WHAT THE EXERCISE ASKS
In your answer, copy every entry that follows exactly.

(Stored items)
......
According to RPBE, interstitial N at the coincidence interface of Si-terminated CoSi2(111) with β-Si3N4(0001) (one solute per 0.49 nm² of interface, lattice-matched at 4:1 surface cells with a 0° twist, mismatch strain of -1.2% and -1.2% taken up by Si<sub>3</sub>N<sub>4</sub>) (remark: the same calculation in r2SCAN missed its lab check; an idealized interface, with no sites tried inside the Si3N4; the fracture surfaces are metastable; includes a transfer of charge that parted faces wouldn't have) has a Rice-Wang ΔW<sub>sep</sub> per solute, solute retained on the cleaved Si<sub>3</sub>N<sub>4</sub> surface (< 0 embrittling) of 0.69 eV.
According to RPBE, aluminum at the Σ13 (431)[-111] symmetric tilt boundary of body-centered cubic Mo (one solute per 1.01 nm² of boundary area) (remark: only its sign in r2SCAN was checked against measurements) has a Rice-Wang change in work of separation per solute atom, solute at its most stable site on either fracture surface (negative if embrittling) of -0.76 eV.
At the RPBE level, As on the Si site at the (113) twin boundary in C54 TiSi<sub>2</sub> (A = 0.72 nm² per solute, unit cell set with c > b > a) (remark: not checked against measurements; the fracture surfaces are metastable) shows a free-surface minus interface segregation energy per solute atom (Rice-Wang, negative = embrittling), with the solute at its as-cleaved surface site of -0.88 eV.
At the DFT (PBEsol) level, Ru segregated at the Σ5 (210)[001] symmetric tilt grain boundary in fcc Cu (one solute per 0.86 nm² of boundary area) (remark: only its sign in r2SCAN was checked against measurements) shows a free-surface minus interface segregation energy per solute atom (Rice-Wang, negative = embrittling), with the solute at its as-cleaved surface site of 1.19 eV.
At the DFT (r2SCAN) level, interstitial H at the coincidence interface of B20 CoSi(001) with bcc Ta(110) (interfacial solute density of one atom per 1.15 nm², 6:15 surface cells in coincidence at 1°, tantalum layer strained by 2.7% and -3.2%) (remark: this method missed its lab check; an idealized interface, with no sites tried inside the Ta; the host has moments that may be an artifact; the interface was relaxed in a higher electronic state; the conductor would break within itself first) shows a free-surface minus interface segregation energy per solute atom (Rice-Wang, negative = embrittling), with the solute on the Ta fracture surface of -0.61 eV and a work of separation with solute minus that without, per area (solute on the Ta side of the fracture) of -0.08 J/m^2.
According to DFT (PBEsol), the B interstitial at the CoSi<sub>2</sub>(111)/3C-SiC(111) coincidence interface with both sides Si-terminated (one solute per 1.10 nm² of interface, lattice-matched at 9:13 surface cells with a 13.9° twist, mismatch strain of 1.5% and 1.5% taken up by SiC) (remark: the same calculation in r2SCAN missed its lab check; an idealized interface, with no sites tried inside the SiC; includes a transfer of charge that parted faces wouldn't have) has a Rice-Wang ΔW<sub>sep</sub> per solute, solute retained on the cleaved SiC surface (< 0 embrittling) of -0.34 eV.
At the DFT (PBEsol) level, P replacing Si at the (103)[010] STGB in C11b WSi<sub>2</sub> (one solute per 1.00 nm² of boundary area) (remark: not checked against measurements) shows a free-surface minus interface segregation energy per solute atom (Rice-Wang, negative = embrittling), with the solute at its as-cleaved surface site of -0.65 eV.
According to DFT (PBEsol), W impurity at the coincidence-matched Cu(111)/Ta(110) (bcc) heterointerface (interfacial solute density of one atom per 0.78 nm², 14:10 surface cells in coincidence at 10.2°, tantalum layer strained by 3.1% and -2.7%) (remark: the same calculation in r2SCAN missed its lab check; an idealized interface, with no sites tried inside the Ta; the conductor would break within itself first) has a free-surface minus interface segregation energy per solute atom (Rice-Wang, negative = embrittling), with the solute on the Cu fracture surface of 1.00 eV.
......
REPLY TO THE EXERCISE
According to RPBE, interstitial N at the coincidence interface of Si-terminated CoSi2(111) with β-Si3N4(0001) (one solute per 0.49 nm² of interface, lattice-matched at 4:1 surface cells with a 0° twist, mismatch strain of -1.2% and -1.2% taken up by Si<sub>3</sub>N<sub>4</sub>) (remark: the same calculation in r2SCAN missed its lab check; an idealized interface, with no sites tried inside the Si3N4; the fracture surfaces are metastable; includes a transfer of charge that parted faces wouldn't have) has a Rice-Wang ΔW<sub>sep</sub> per solute, solute retained on the cleaved Si<sub>3</sub>N<sub>4</sub> surface (< 0 embrittling) of 0.69 eV.
According to RPBE, aluminum at the Σ13 (431)[-111] symmetric tilt boundary of body-centered cubic Mo (one solute per 1.01 nm² of boundary area) (remark: only its sign in r2SCAN was checked against measurements) has a Rice-Wang change in work of separation per solute atom, solute at its most stable site on either fracture surface (negative if embrittling) of -0.76 eV.
At the RPBE level, As on the Si site at the (113) twin boundary in C54 TiSi<sub>2</sub> (A = 0.72 nm² per solute, unit cell set with c > b > a) (remark: not checked against measurements; the fracture surfaces are metastable) shows a free-surface minus interface segregation energy per solute atom (Rice-Wang, negative = embrittling), with the solute at its as-cleaved surface site of -0.88 eV.
At the DFT (PBEsol) level, Ru segregated at the Σ5 (210)[001] symmetric tilt grain boundary in fcc Cu (one solute per 0.86 nm² of boundary area) (remark: only its sign in r2SCAN was checked against measurements) shows a free-surface minus interface segregation energy per solute atom (Rice-Wang, negative = embrittling), with the solute at its as-cleaved surface site of 1.19 eV.
At the DFT (r2SCAN) level, interstitial H at the coincidence interface of B20 CoSi(001) with bcc Ta(110) (interfacial solute density of one atom per 1.15 nm², 6:15 surface cells in coincidence at 1°, tantalum layer strained by 2.7% and -3.2%) (remark: this method missed its lab check; an idealized interface, with no sites tried inside the Ta; the host has moments that may be an artifact; the interface was relaxed in a higher electronic state; the conductor would break within itself first) shows a free-surface minus interface segregation energy per solute atom (Rice-Wang, negative = embrittling), with the solute on the Ta fracture surface of -0.61 eV and a work of separation with solute minus that without, per area (solute on the Ta side of the fracture) of -0.08 J/m^2.
According to DFT (PBEsol), the B interstitial at the CoSi<sub>2</sub>(111)/3C-SiC(111) coincidence interface with both sides Si-terminated (one solute per 1.10 nm² of interface, lattice-matched at 9:13 surface cells with a 13.9° twist, mismatch strain of 1.5% and 1.5% taken up by SiC) (remark: the same calculation in r2SCAN missed its lab check; an idealized interface, with no sites tried inside the SiC; includes a transfer of charge that parted faces wouldn't have) has a Rice-Wang ΔW<sub>sep</sub> per solute, solute retained on the cleaved SiC surface (< 0 embrittling) of -0.34 eV.
At the DFT (PBEsol) level, P replacing Si at the (103)[010] STGB in C11b WSi<sub>2</sub> (one solute per 1.00 nm² of boundary area) (remark: not checked against measurements) shows a free-surface minus interface segregation energy per solute atom (Rice-Wang, negative = embrittling), with the solute at its as-cleaved surface site of -0.65 eV.
According to DFT (PBEsol), W impurity at the coincidence-matched Cu(111)/Ta(110) (bcc) heterointerface (interfacial solute density of one atom per 0.78 nm², 14:10 surface cells in coincidence at 10.2°, tantalum layer strained by 3.1% and -2.7%) (remark: the same calculation in r2SCAN missed its lab check; an idealized interface, with no sites tried inside the Ta; the conductor would break within itself first) has a free-surface minus interface segregation energy per solute atom (Rice-Wang, negative = embrittling), with the solute on the Cu fracture surface of 1.00 eV.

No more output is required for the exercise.